Task directions - Reproduce, from the lines below, exactly the stretch that begins at the line containing "In -0.334 -1.512 -6.504" and ends at the line containing "In -1.838 -5.299 -14.338", both included.

[[ Data supplied, beginning ]]

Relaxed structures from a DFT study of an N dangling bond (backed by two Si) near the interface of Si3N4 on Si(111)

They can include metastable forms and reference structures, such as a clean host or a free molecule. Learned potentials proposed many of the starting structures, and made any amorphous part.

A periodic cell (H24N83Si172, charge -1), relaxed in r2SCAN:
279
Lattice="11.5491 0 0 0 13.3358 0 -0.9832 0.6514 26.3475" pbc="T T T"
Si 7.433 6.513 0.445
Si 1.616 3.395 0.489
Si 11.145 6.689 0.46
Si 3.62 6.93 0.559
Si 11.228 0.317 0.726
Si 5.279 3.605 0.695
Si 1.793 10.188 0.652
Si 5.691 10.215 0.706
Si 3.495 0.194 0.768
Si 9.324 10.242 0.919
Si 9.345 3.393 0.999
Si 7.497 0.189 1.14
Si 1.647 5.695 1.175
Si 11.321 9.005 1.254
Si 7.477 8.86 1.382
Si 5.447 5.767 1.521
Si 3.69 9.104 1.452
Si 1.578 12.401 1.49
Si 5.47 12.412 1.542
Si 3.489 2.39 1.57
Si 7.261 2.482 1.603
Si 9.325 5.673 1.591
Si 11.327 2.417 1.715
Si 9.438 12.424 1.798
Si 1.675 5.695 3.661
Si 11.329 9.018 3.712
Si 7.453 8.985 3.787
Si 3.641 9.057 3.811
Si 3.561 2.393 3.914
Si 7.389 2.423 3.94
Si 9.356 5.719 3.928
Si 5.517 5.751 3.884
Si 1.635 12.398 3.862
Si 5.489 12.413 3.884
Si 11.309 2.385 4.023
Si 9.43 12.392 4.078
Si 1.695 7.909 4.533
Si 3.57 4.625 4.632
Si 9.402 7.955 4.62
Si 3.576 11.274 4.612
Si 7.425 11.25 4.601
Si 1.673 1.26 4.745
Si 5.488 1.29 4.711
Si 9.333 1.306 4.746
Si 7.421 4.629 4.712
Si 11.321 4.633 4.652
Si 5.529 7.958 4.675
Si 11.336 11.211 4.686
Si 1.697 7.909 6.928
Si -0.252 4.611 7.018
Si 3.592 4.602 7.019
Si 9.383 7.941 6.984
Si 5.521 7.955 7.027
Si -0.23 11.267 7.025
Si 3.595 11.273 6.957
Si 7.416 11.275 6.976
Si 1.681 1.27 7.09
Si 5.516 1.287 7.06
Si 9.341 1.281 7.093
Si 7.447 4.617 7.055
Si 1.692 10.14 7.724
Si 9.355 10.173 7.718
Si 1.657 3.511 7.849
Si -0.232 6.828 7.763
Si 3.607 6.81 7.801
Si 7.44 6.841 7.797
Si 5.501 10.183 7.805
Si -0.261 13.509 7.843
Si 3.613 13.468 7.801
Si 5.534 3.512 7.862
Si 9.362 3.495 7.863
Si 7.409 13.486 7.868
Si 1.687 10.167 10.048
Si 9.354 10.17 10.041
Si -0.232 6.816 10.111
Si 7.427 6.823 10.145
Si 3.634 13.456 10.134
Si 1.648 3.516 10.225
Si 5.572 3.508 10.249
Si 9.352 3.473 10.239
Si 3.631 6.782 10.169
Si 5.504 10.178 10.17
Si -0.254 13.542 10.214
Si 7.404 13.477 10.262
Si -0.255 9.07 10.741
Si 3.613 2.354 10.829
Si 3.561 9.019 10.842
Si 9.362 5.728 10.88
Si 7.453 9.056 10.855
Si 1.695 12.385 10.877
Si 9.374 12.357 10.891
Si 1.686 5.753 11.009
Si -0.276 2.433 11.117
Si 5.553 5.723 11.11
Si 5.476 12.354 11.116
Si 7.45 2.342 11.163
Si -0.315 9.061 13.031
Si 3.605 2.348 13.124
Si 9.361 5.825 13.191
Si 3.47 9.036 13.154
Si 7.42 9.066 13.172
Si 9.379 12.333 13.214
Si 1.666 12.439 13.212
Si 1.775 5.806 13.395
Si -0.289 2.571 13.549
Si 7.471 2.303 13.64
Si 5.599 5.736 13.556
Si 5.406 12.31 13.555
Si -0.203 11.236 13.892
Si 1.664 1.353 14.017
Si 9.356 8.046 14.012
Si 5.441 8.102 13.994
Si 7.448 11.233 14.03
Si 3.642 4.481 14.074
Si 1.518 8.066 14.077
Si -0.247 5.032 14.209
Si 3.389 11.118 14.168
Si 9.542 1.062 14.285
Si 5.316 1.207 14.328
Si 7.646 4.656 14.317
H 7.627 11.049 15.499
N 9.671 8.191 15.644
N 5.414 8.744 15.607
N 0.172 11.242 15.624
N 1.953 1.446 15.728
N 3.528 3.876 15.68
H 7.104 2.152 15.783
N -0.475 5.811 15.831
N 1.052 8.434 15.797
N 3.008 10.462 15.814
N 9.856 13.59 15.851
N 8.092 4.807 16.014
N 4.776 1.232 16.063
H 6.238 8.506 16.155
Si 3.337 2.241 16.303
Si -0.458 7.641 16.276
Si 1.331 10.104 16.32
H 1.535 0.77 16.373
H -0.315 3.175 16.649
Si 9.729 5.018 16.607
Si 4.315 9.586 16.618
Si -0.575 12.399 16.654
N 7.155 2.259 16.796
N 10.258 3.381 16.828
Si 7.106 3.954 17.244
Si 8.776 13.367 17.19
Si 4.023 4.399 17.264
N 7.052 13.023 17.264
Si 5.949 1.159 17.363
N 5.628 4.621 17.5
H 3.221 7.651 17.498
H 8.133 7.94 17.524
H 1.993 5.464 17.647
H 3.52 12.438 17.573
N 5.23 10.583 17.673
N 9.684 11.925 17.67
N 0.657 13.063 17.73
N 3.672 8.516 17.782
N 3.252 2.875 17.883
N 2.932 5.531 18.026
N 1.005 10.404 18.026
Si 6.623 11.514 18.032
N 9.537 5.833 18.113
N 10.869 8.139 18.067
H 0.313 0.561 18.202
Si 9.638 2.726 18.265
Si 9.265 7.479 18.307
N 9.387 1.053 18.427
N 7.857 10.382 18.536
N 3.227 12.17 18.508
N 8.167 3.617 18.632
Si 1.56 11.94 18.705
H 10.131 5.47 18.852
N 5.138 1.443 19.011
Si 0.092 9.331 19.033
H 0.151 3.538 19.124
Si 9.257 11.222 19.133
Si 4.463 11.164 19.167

[[ Data supplied, end ]]
[[ Data supplied, beginning ]]

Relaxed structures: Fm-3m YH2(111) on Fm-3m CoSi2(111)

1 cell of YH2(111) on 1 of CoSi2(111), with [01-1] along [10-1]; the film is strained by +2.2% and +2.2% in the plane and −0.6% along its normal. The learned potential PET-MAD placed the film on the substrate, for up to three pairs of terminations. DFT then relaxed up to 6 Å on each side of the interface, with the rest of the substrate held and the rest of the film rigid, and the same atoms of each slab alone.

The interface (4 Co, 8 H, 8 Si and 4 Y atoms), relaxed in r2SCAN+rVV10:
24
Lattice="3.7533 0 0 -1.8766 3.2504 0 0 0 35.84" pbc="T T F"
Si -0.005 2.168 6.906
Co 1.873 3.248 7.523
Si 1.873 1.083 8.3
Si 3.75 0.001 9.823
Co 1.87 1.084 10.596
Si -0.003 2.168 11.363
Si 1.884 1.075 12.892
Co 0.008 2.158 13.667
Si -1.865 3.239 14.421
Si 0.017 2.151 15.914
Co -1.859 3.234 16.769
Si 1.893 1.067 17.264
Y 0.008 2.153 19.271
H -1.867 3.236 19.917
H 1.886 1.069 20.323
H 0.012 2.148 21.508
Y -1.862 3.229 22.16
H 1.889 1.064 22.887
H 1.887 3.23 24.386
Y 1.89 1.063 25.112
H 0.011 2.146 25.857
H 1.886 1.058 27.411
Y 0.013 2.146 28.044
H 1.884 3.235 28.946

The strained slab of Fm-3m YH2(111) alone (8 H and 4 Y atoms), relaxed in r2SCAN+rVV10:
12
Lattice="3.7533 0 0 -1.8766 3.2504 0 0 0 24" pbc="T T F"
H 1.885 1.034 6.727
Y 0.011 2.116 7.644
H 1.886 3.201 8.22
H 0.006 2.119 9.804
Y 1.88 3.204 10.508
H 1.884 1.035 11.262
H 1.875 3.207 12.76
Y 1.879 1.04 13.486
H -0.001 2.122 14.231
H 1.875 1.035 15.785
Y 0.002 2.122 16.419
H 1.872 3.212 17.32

[[ Data supplied, end ]]
[[ Data supplied, beginning ]]

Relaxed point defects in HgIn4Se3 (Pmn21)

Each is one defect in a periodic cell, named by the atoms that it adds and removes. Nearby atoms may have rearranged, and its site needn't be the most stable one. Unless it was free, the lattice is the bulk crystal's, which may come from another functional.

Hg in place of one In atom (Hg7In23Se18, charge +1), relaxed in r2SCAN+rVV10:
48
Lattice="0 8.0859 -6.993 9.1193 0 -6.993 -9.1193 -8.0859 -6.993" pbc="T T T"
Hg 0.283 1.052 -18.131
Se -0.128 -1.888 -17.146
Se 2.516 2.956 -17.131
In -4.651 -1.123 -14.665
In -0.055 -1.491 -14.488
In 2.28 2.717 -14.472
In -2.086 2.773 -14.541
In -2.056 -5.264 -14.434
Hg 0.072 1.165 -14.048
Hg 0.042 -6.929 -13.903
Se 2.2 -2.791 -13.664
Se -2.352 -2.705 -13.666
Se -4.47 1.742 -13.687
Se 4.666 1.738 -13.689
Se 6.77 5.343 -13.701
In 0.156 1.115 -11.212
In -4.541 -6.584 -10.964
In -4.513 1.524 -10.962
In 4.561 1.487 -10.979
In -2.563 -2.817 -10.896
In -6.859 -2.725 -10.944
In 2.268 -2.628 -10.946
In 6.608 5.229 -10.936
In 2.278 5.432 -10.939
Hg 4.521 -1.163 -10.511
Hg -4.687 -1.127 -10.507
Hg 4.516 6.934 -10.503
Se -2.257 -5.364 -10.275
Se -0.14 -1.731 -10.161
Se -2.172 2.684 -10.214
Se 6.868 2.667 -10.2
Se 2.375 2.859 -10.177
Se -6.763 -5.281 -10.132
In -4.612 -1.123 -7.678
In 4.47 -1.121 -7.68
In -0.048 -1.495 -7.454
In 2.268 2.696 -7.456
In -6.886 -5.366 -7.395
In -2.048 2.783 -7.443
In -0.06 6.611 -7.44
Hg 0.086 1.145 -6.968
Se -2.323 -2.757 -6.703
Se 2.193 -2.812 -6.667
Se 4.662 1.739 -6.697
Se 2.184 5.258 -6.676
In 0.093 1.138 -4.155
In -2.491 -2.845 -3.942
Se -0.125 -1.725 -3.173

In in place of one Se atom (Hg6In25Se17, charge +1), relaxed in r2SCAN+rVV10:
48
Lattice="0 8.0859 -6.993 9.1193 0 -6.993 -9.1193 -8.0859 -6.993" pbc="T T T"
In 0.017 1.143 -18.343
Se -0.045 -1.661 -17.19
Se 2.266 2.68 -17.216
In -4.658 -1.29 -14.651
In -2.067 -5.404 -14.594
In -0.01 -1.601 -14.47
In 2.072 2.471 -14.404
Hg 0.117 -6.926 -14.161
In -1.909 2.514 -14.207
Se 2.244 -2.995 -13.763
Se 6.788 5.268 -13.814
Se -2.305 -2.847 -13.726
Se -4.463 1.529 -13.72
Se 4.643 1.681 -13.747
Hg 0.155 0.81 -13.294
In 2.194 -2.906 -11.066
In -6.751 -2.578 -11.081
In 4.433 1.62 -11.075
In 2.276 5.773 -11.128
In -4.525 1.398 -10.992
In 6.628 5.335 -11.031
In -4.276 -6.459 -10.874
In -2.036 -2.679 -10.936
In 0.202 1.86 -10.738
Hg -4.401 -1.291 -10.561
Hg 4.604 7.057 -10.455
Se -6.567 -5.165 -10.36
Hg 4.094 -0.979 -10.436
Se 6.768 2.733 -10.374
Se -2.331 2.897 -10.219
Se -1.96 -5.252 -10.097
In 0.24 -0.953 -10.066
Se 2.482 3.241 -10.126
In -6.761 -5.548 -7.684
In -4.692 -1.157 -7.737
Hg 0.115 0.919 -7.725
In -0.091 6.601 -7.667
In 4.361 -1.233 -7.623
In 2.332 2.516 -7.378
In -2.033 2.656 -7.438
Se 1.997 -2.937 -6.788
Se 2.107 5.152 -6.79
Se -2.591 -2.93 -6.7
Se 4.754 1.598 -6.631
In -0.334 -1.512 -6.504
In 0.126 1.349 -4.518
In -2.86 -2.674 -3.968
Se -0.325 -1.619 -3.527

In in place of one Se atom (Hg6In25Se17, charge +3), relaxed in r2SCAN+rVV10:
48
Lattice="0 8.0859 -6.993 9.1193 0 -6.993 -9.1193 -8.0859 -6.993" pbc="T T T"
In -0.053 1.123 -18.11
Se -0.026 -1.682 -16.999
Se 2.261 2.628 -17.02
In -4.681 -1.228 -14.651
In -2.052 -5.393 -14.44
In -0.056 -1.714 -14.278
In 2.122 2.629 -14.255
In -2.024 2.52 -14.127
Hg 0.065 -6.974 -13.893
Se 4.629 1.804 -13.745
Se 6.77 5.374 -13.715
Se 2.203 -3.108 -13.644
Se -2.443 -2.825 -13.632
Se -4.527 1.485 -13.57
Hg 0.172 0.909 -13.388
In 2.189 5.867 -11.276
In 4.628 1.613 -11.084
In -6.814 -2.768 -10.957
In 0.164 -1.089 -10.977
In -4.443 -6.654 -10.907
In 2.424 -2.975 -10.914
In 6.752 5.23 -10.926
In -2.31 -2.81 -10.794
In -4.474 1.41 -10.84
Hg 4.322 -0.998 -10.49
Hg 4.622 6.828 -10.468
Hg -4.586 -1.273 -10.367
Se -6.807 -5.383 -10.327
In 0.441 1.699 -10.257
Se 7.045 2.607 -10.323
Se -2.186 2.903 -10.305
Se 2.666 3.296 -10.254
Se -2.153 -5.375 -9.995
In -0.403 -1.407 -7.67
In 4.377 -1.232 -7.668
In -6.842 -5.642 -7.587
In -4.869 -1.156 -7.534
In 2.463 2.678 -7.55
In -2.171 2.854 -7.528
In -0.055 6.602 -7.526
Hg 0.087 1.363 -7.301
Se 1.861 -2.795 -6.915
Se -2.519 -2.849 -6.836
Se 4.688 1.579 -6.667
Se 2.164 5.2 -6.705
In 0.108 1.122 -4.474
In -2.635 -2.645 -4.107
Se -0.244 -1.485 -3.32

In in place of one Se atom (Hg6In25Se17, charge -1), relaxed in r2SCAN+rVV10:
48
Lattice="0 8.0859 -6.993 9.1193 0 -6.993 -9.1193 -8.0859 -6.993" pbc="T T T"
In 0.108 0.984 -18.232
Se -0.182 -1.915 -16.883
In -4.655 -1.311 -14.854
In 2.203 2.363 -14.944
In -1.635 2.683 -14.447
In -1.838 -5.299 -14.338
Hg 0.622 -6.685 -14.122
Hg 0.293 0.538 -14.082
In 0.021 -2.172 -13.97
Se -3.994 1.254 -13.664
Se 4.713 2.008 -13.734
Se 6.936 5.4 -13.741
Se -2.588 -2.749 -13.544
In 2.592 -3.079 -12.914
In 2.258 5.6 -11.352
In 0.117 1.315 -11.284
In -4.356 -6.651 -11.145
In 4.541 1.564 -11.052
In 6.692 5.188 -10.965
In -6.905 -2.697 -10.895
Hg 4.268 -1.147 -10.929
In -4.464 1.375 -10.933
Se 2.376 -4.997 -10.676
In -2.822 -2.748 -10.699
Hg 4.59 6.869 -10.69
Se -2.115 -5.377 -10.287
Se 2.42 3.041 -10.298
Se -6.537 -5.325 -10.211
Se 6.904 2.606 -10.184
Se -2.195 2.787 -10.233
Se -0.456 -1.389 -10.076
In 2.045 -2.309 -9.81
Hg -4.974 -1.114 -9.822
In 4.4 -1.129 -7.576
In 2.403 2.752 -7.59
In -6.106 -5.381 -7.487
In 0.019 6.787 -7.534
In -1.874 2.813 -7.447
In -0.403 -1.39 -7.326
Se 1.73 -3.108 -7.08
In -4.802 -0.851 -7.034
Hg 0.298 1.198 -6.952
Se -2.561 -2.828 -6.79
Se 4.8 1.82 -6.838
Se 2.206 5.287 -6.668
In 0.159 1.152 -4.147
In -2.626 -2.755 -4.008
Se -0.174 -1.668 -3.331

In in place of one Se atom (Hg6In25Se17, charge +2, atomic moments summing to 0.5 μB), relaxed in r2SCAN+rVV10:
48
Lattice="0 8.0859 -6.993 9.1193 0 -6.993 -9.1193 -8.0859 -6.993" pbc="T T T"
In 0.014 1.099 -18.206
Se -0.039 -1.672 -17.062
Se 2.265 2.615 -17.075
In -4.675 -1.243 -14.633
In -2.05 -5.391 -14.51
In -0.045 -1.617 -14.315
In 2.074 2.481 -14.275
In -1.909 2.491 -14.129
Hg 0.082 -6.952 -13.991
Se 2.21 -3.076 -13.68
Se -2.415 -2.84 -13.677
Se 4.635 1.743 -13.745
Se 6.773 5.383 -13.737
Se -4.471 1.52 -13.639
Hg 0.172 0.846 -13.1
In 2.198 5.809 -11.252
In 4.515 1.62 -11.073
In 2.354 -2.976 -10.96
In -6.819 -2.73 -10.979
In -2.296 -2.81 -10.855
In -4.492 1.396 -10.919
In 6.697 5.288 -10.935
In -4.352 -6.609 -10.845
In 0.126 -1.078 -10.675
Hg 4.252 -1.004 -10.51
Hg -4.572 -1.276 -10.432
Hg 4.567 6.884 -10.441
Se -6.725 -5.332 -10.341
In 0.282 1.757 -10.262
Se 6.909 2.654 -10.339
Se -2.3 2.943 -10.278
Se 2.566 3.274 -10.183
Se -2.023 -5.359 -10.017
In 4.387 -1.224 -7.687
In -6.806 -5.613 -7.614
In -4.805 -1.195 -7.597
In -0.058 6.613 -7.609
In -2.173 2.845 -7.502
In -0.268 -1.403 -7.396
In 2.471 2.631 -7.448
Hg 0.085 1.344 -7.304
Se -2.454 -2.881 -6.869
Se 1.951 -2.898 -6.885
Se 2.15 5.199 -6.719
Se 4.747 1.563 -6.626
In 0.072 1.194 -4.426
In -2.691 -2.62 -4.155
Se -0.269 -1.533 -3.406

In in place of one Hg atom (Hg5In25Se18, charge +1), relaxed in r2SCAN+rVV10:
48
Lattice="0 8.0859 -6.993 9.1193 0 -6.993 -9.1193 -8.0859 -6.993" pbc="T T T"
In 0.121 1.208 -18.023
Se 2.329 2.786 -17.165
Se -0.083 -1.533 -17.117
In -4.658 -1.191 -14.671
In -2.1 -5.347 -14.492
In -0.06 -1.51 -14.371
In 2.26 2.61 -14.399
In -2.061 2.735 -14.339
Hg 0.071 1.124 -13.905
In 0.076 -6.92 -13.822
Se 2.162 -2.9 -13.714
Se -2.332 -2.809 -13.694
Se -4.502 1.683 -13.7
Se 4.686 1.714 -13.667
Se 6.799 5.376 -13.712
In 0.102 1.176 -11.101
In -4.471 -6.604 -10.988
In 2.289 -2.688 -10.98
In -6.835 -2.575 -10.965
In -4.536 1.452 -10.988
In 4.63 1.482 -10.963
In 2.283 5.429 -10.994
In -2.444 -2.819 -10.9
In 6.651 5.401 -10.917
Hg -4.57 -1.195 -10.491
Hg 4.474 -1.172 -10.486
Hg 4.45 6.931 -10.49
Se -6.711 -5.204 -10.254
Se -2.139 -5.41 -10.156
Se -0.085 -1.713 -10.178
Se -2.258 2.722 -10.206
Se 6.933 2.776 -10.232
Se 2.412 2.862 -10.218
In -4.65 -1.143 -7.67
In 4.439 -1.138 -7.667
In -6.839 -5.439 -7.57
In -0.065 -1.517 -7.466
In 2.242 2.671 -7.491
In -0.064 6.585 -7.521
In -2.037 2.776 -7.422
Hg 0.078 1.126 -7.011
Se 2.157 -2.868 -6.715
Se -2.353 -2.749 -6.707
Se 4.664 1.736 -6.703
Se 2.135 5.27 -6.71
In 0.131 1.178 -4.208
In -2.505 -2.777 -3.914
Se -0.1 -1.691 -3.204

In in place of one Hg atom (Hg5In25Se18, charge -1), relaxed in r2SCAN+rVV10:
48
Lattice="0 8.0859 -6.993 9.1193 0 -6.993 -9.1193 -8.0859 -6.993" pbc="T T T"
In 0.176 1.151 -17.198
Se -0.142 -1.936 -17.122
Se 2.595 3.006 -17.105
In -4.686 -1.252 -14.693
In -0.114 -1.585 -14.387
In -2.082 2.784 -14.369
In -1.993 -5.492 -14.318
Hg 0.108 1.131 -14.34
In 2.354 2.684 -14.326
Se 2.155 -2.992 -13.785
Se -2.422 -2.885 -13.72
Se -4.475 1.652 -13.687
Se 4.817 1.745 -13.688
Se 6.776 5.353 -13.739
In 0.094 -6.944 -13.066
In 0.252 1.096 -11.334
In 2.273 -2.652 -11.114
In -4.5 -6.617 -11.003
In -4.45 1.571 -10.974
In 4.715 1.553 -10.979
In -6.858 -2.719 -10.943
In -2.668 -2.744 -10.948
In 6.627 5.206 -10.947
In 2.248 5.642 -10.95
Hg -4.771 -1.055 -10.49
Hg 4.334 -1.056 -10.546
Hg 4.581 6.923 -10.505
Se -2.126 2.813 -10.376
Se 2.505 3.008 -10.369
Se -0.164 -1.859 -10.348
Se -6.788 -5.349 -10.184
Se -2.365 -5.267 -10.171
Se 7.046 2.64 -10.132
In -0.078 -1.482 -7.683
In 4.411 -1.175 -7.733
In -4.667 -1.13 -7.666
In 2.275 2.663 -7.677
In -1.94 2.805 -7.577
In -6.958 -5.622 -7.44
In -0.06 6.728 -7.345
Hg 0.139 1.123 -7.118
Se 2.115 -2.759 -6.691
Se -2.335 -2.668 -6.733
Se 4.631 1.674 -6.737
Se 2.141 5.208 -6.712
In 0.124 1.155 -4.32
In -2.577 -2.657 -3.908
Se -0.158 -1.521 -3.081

[[ Data supplied, end ]]

Reply -
In -0.334 -1.512 -6.504
In 0.126 1.349 -4.518
In -2.86 -2.674 -3.968
Se -0.325 -1.619 -3.527

In in place of one Se atom (Hg6In25Se17, charge +3), relaxed in r2SCAN+rVV10:
48
Lattice="0 8.0859 -6.993 9.1193 0 -6.993 -9.1193 -8.0859 -6.993" pbc="T T T"
In -0.053 1.123 -18.11
Se -0.026 -1.682 -16.999
Se 2.261 2.628 -17.02
In -4.681 -1.228 -14.651
In -2.052 -5.393 -14.44
In -0.056 -1.714 -14.278
In 2.122 2.629 -14.255
In -2.024 2.52 -14.127
Hg 0.065 -6.974 -13.893
Se 4.629 1.804 -13.745
Se 6.77 5.374 -13.715
Se 2.203 -3.108 -13.644
Se -2.443 -2.825 -13.632
Se -4.527 1.485 -13.57
Hg 0.172 0.909 -13.388
In 2.189 5.867 -11.276
In 4.628 1.613 -11.084
In -6.814 -2.768 -10.957
In 0.164 -1.089 -10.977
In -4.443 -6.654 -10.907
In 2.424 -2.975 -10.914
In 6.752 5.23 -10.926
In -2.31 -2.81 -10.794
In -4.474 1.41 -10.84
Hg 4.322 -0.998 -10.49
Hg 4.622 6.828 -10.468
Hg -4.586 -1.273 -10.367
Se -6.807 -5.383 -10.327
In 0.441 1.699 -10.257
Se 7.045 2.607 -10.323
Se -2.186 2.903 -10.305
Se 2.666 3.296 -10.254
Se -2.153 -5.375 -9.995
In -0.403 -1.407 -7.67
In 4.377 -1.232 -7.668
In -6.842 -5.642 -7.587
In -4.869 -1.156 -7.534
In 2.463 2.678 -7.55
In -2.171 2.854 -7.528
In -0.055 6.602 -7.526
Hg 0.087 1.363 -7.301
Se 1.861 -2.795 -6.915
Se -2.519 -2.849 -6.836
Se 4.688 1.579 -6.667
Se 2.164 5.2 -6.705
In 0.108 1.122 -4.474
In -2.635 -2.645 -4.107
Se -0.244 -1.485 -3.32

In in place of one Se atom (Hg6In25Se17, charge -1), relaxed in r2SCAN+rVV10:
48
Lattice="0 8.0859 -6.993 9.1193 0 -6.993 -9.1193 -8.0859 -6.993" pbc="T T T"
In 0.108 0.984 -18.232
Se -0.182 -1.915 -16.883
In -4.655 -1.311 -14.854
In 2.203 2.363 -14.944
In -1.635 2.683 -14.447
In -1.838 -5.299 -14.338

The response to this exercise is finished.